- _Exercise_:
From the records below, please repeat exactly the line that has "magnetic moment 0.17", the line that has "in (010), no", and every line between them, and nothing else.
=== Section Start ===
Calculated properties

formula  space group  system  functional  remark  result  experimental value
SbPO5  No. 15  -  DFT-LDA  -  shortest distance from Sb to its first shell of neighbours 1.917 Å; longest distance from Sb to its first shell of neighbours 2.000 Å  -
Fe2SbPSe6  -  two-dimensional (2D) nanosheet  revPBE  -  magnetic moment 0.17 μB per atom  -
BaSrZrTiO6  No. 25  (001) in-plane biaxial strain of +1.5%  HSEsol  -  calculated smallest direct gap 4.176 eV  -
PbSnTe2  No. 51  -  DFT (PBEsol)  -  volume 32.6 Å³ per atom  -
CoIr2  P-3m1  +2% biaxial strain in the (0001) plane  DFT (PBEsol)  -  strain normal to the (0001) plane -1.004 %  -
LuCu2Si2  No. 139  same cell size and shape as CaCu2Si2  MS2  -  calculated band gap 0.00 eV  unstrained LuCu2Si2 (I4/mmm): band gap = 0 eV (a metal, no gap)
NbW3  No. 10  -  SCAN  -  density of states within about 0.2 eV of the Fermi level 0.368 states/eV per atom; mean Fermi velocity 8.204 10⁵ m/s  -
Te  P3221  -  r2SCAN+D3(BJ)  -  density 5.672 g/cm³; mean distance to the nearest neighbour 2.763 Å; lattice constant a 8.404 Å; lattice constant c 5.497 Å; mean distance from the Te site to its 2 nearest neighbours 2.763 Å  Te (rhombic): density = 6.24 g/cm³ (293 K)
SnGe4SeTe4  No. 8  +2% biaxial strain in (010), no Poisson relaxation  DFT (PBEsol)  -  energy relative to the unstrained cell 6.124 meV/atom; mean in-plane stress, positive in tension 1.850 GPa  -
GeSc2SeTe3  No. 44  -  DFT (PBE)  -  hole mass (harmonic mean over directions) 0.458 m_e  -
HfPtS4  No. 10  -  PET-OMat-S (machine-learned potential)  doubtful: it includes the strain energy of another functional's geometry  formation energy -0.88 eV per atom  -
PtPd3Ni2Si3  No. 38  uniaxial strain ∥ [100]: +3%  DFT-LDA  -  density of states within about 0.2 eV of the Fermi level 0.233 states/eV per atom; energy relative to the unstrained cell 3.963 meV/atom; uniaxial stress, positive in tension 3.336 GPa  -
Sb2Te3  -  two-dimensional (2D) nanosheet  HSE06+D3(BJ)  -  ionization energy 5.22 eV  -
Mn2W2O7  No. 12  -  PBE+U  -  largest spin moment on one atom 4.610 μB  -
cubic Rb2Se  -  -  r2SCAN+D3(BJ)  -  shear modulus (Hill average) 6.53 GPa; Young's modulus (Hill average) 17.28 GPa; elastic constant C11 26.38 GPa; elastic constant C12 11.24 GPa; elastic constant C44 5.92 GPa  -
Si3GeSn2  No. 44  uniaxial strain ∥ [010]: -1.5%  DFT (PBE)  -  volume 25.6 Å³ per atom  -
=== Section End ===
- _Result of the task_:
Fe2SbPSe6  -  two-dimensional (2D) nanosheet  revPBE  -  magnetic moment 0.17 μB per atom  -
BaSrZrTiO6  No. 25  (001) in-plane biaxial strain of +1.5%  HSEsol  -  calculated smallest direct gap 4.176 eV  -
PbSnTe2  No. 51  -  DFT (PBEsol)  -  volume 32.6 Å³ per atom  -
CoIr2  P-3m1  +2% biaxial strain in the (0001) plane  DFT (PBEsol)  -  strain normal to the (0001) plane -1.004 %  -
LuCu2Si2  No. 139  same cell size and shape as CaCu2Si2  MS2  -  calculated band gap 0.00 eV  unstrained LuCu2Si2 (I4/mmm): band gap = 0 eV (a metal, no gap)
NbW3  No. 10  -  SCAN  -  density of states within about 0.2 eV of the Fermi level 0.368 states/eV per atom; mean Fermi velocity 8.204 10⁵ m/s  -
Te  P3221  -  r2SCAN+D3(BJ)  -  density 5.672 g/cm³; mean distance to the nearest neighbour 2.763 Å; lattice constant a 8.404 Å; lattice constant c 5.497 Å; mean distance from the Te site to its 2 nearest neighbours 2.763 Å  Te (rhombic): density = 6.24 g/cm³ (293 K)
SnGe4SeTe4  No. 8  +2% biaxial strain in (010), no Poisson relaxation  DFT (PBEsol)  -  energy relative to the unstrained cell 6.124 meV/atom; mean in-plane stress, positive in tension 1.850 GPa  -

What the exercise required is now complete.